■ EXERCISE: Please output every record exactly, keeping each line as it is.

■ ENTRIES SHOWN:
Crystal & Space group & Method & Longitudinal speed of sound [km/s] \\
\hline
Ti$_{3}$Al$_{2}$ & P4/mmm, #123 & ML-r²SCAN & 7.1 \\
PuInBi$_{2}$ & P4/mmm, #123 & ML-r2SCAN+rVV10 & 2.7 \\
ZrTi$_{6}$MnRuRh$_{4}$ & P4/mmm, #123 & ML-r²SCAN & 6.0 \\
Ba$_{4}$Mg$_{6}$Al$_{6}$Zn$_{7}$Ag$_{12}$ & C2/m, #12 & ML-r²SCAN & 3.9 \\
GdIr & Pm-3m, #221 & ML-r²SCAN & 3.5 \\
SrVF4 & Cmcm & ML-r2SCAN+U & 4.8 \\
Ra4SbAsO & Cmcm & ML-r2SCAN+rVV10 & 3.0 \\
Y$_{2}$Al$_{2}$Sn & P6$_{3}$/mmc, #194 & ML-r²SCAN & 5.2 \\
Nd$_{5}$MnBi$_{3}$ & P6$_{3}$/mcm, #193 & ML-r2SCAN+rVV10 & 3.3 \\
YAgIn$_{6}$ & P4/mmm, #123 & ML-r²SCAN & 3.1 \\
Ba$_{3}$Zn$_{2}$Al$_{7}$ & R-3m, #166 & ML-r²SCAN & 4.8 \\
Sc$_{2}$GaAl & P4/mmm, #123 & ML-r²SCAN & 5.8 \\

■ WRITTEN ANSWER:
Crystal & Space group & Method & Longitudinal speed of sound [km/s] \\
\hline
Ti$_{3}$Al$_{2}$ & P4/mmm, #123 & ML-r²SCAN & 7.1 \\
PuInBi$_{2}$ & P4/mmm, #123 & ML-r2SCAN+rVV10 & 2.7 \\
ZrTi$_{6}$MnRuRh$_{4}$ & P4/mmm, #123 & ML-r²SCAN & 6.0 \\
Ba$_{4}$Mg$_{6}$Al$_{6}$Zn$_{7}$Ag$_{12}$ & C2/m, #12 & ML-r²SCAN & 3.9 \\
GdIr & Pm-3m, #221 & ML-r²SCAN & 3.5 \\
SrVF4 & Cmcm & ML-r2SCAN+U & 4.8 \\
Ra4SbAsO & Cmcm & ML-r2SCAN+rVV10 & 3.0 \\
Y$_{2}$Al$_{2}$Sn & P6$_{3}$/mmc, #194 & ML-r²SCAN & 5.2 \\
Nd$_{5}$MnBi$_{3}$ & P6$_{3}$/mcm, #193 & ML-r2SCAN+rVV10 & 3.3 \\
YAgIn$_{6}$ & P4/mmm, #123 & ML-r²SCAN & 3.1 \\
Ba$_{3}$Zn$_{2}$Al$_{7}$ & R-3m, #166 & ML-r²SCAN & 4.8 \\
Sc$_{2}$GaAl & P4/mmm, #123 & ML-r²SCAN & 5.8 \\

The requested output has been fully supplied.